Of the entries below, restate word for word only the section that runs from the line with "At the BLYP" to the line with "According to r2SCAN meta-GGA, aluminum", counting both ends.
-=-=-=-=-
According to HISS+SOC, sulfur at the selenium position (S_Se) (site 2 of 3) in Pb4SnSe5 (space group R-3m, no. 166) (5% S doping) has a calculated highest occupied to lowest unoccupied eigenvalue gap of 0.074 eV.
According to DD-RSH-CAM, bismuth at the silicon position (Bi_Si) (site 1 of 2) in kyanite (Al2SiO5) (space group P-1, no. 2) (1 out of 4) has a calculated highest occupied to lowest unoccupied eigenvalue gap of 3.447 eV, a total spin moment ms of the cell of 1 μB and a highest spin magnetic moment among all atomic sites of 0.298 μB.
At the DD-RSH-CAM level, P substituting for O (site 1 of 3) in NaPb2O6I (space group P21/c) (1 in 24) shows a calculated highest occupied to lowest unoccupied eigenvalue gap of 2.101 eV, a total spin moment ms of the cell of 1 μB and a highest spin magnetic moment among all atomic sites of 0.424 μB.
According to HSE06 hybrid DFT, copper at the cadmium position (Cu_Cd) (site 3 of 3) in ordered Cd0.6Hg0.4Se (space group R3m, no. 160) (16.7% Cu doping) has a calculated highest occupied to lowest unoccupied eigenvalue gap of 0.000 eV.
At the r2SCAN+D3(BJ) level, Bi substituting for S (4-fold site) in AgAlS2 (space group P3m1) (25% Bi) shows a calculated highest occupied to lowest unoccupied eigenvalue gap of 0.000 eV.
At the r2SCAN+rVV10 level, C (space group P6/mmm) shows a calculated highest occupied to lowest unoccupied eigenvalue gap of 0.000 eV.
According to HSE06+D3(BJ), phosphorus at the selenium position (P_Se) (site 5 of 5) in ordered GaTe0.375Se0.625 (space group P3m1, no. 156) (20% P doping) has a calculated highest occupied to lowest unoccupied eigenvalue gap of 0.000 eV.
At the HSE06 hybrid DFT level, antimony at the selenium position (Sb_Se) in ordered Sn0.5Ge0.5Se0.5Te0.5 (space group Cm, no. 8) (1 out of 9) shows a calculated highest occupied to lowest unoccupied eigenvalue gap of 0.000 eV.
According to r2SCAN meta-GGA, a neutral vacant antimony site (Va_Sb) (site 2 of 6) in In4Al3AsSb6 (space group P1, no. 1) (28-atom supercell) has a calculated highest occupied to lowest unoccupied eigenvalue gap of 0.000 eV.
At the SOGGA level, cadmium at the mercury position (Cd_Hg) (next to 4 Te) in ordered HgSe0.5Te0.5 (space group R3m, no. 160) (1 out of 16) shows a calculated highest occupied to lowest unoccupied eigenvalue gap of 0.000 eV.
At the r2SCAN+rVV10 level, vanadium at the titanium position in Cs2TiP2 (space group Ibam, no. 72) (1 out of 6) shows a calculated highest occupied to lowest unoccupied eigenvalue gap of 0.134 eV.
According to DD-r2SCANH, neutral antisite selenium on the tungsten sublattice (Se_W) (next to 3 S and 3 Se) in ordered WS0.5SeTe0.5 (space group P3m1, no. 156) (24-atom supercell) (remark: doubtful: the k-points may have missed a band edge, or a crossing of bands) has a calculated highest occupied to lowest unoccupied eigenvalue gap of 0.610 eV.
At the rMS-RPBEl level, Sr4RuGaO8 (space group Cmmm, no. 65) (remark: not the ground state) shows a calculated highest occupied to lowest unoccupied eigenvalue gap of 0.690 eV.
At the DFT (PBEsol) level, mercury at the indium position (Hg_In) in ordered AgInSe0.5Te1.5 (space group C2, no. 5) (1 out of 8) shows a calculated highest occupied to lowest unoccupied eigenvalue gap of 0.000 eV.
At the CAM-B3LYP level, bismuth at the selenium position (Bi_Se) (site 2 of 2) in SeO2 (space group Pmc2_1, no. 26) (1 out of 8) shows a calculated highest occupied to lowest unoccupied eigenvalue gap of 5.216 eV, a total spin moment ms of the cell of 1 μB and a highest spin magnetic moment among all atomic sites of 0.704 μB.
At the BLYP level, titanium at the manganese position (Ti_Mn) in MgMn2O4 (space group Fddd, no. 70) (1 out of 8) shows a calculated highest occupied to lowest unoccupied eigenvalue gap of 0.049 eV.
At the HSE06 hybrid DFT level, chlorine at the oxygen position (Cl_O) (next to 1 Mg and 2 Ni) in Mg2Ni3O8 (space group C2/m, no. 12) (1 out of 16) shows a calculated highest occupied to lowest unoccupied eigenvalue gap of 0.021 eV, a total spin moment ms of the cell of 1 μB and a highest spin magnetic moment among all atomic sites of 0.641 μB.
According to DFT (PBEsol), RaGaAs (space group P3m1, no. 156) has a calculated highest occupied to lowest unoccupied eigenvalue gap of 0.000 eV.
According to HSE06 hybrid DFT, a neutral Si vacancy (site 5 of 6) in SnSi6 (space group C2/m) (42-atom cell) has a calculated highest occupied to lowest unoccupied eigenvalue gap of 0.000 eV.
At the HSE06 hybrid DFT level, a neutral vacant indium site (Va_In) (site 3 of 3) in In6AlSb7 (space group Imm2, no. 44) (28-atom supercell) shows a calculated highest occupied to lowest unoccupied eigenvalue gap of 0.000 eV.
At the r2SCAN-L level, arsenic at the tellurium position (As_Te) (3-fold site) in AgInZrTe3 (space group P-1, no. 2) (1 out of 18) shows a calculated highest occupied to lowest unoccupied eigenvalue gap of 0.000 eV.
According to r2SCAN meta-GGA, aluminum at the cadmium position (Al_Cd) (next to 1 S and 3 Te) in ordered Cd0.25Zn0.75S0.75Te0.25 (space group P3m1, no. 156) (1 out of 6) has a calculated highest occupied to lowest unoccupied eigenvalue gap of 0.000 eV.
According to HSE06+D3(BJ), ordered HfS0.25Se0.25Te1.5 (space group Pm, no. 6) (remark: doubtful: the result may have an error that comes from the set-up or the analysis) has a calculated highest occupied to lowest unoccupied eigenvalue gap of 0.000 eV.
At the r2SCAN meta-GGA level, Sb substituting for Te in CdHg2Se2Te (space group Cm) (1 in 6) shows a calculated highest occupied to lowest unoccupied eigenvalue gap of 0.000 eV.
-=-=-=-=-
__Result of the task__:
At the BLYP level, titanium at the manganese position (Ti_Mn) in MgMn2O4 (space group Fddd, no. 70) (1 out of 8) shows a calculated highest occupied to lowest unoccupied eigenvalue gap of 0.049 eV.
At the HSE06 hybrid DFT level, chlorine at the oxygen position (Cl_O) (next to 1 Mg and 2 Ni) in Mg2Ni3O8 (space group C2/m, no. 12) (1 out of 16) shows a calculated highest occupied to lowest unoccupied eigenvalue gap of 0.021 eV, a total spin moment ms of the cell of 1 μB and a highest spin magnetic moment among all atomic sites of 0.641 μB.
According to DFT (PBEsol), RaGaAs (space group P3m1, no. 156) has a calculated highest occupied to lowest unoccupied eigenvalue gap of 0.000 eV.
According to HSE06 hybrid DFT, a neutral Si vacancy (site 5 of 6) in SnSi6 (space group C2/m) (42-atom cell) has a calculated highest occupied to lowest unoccupied eigenvalue gap of 0.000 eV.
At the HSE06 hybrid DFT level, a neutral vacant indium site (Va_In) (site 3 of 3) in In6AlSb7 (space group Imm2, no. 44) (28-atom supercell) shows a calculated highest occupied to lowest unoccupied eigenvalue gap of 0.000 eV.
At the r2SCAN-L level, arsenic at the tellurium position (As_Te) (3-fold site) in AgInZrTe3 (space group P-1, no. 2) (1 out of 18) shows a calculated highest occupied to lowest unoccupied eigenvalue gap of 0.000 eV.
According to r2SCAN meta-GGA, aluminum at the cadmium position (Al_Cd) (next to 1 S and 3 Te) in ordered Cd0.25Zn0.75S0.75Te0.25 (space group P3m1, no. 156) (1 out of 6) has a calculated highest occupied to lowest unoccupied eigenvalue gap of 0.000 eV.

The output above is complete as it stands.